**Task item:** Below is a block of entries; repeat exactly the lines starting at the line that contains "HfTiMoPd [P4mm, tetragonal]" and ending at the line that contains "amorphous indium gallium", both included.

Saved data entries
First-principles data

Al₇P₃Bi₂Sb₂ [R3m, rhombohedral] / r2SCAN meta-GGA / enthalpy of formation -0.29 eV atom⁻¹
HfTiMoPd [P4mm, tetragonal] / HSE06 hybrid DFT / enthalpy of formation -0.46 eV atom⁻¹
BaAg2SiSe4 [I-42m] / HSE06 hybrid DFT / enthalpy of formation -0.93 eV atom⁻¹
La₂CoSn [R3m, rhombohedral] / r2SCAN meta-GGA / enthalpy of formation -0.26 eV atom⁻¹
Ag₂HgGeTe₄ [I4̄2m, tetragonal] / HSE06 hybrid DFT / enthalpy of formation -0.19 eV atom⁻¹
In₃Se₂S₂ [C2/m, monoclinic] / r2SCAN+D3(BJ) / enthalpy of formation -0.72 eV atom⁻¹
Ca₂ZnAs₂ [Cmc2₁, orthorhombic] / r2SCAN meta-GGA / enthalpy of formation -1.17 eV atom⁻¹
Ga₃PAs₂ [I4/mmm, tetragonal] / MACE-MPA-0 (machine-learned potential) / enthalpy of formation -0.06 eV atom⁻¹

DFT results

amorphous indium gallium zinc oxide with an atomic ratio of In:Ga:Zn = 10:1:1, O atom (bonded to 4 In; 3.58 Å from the defect) at interstitial H (charge +1; as a hydroxyl; nearest metals In at 2.6 Å, In at 2.7 Å, In at 2.7 Å, Ga at 2.9 Å and In at 3.0 Å) / r2SCAN (remark: such values missed their lab check; a learned potential made the glass) / quadrupole coupling C_Q of ¹⁷O -2.65 MHz / field-gradient asymmetry η 0.58
SiC in F-43m, no. 216, struck C lattice atom, bonded to 4 Si, 184-atom cell at 0 K, kicked about 3° off [-1-1-1], 3° from pointing at a bonded neighbour, on a line that passes 0.1 Å from the Si atom 1.9 Å ahead, one trajectory after a recoil of 46.9 eV / HSE06 on r2SCAN geometries (remark: not checked against measurements) / potential energy over the perfect crystal's (at the trajectory's highest frame) 38.42 eV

**Result of this task:**
HfTiMoPd [P4mm, tetragonal] / HSE06 hybrid DFT / enthalpy of formation -0.46 eV atom⁻¹
BaAg2SiSe4 [I-42m] / HSE06 hybrid DFT / enthalpy of formation -0.93 eV atom⁻¹
La₂CoSn [R3m, rhombohedral] / r2SCAN meta-GGA / enthalpy of formation -0.26 eV atom⁻¹
Ag₂HgGeTe₄ [I4̄2m, tetragonal] / HSE06 hybrid DFT / enthalpy of formation -0.19 eV atom⁻¹
In₃Se₂S₂ [C2/m, monoclinic] / r2SCAN+D3(BJ) / enthalpy of formation -0.72 eV atom⁻¹
Ca₂ZnAs₂ [Cmc2₁, orthorhombic] / r2SCAN meta-GGA / enthalpy of formation -1.17 eV atom⁻¹
Ga₃PAs₂ [I4/mmm, tetragonal] / MACE-MPA-0 (machine-learned potential) / enthalpy of formation -0.06 eV atom⁻¹

DFT results

amorphous indium gallium zinc oxide with an atomic ratio of In:Ga:Zn = 10:1:1, O atom (bonded to 4 In; 3.58 Å from the defect) at interstitial H (charge +1; as a hydroxyl; nearest metals In at 2.6 Å, In at 2.7 Å, In at 2.7 Å, Ga at 2.9 Å and In at 3.0 Å) / r2SCAN (remark: such values missed their lab check; a learned potential made the glass) / quadrupole coupling C_Q of ¹⁷O -2.65 MHz / field-gradient asymmetry η 0.58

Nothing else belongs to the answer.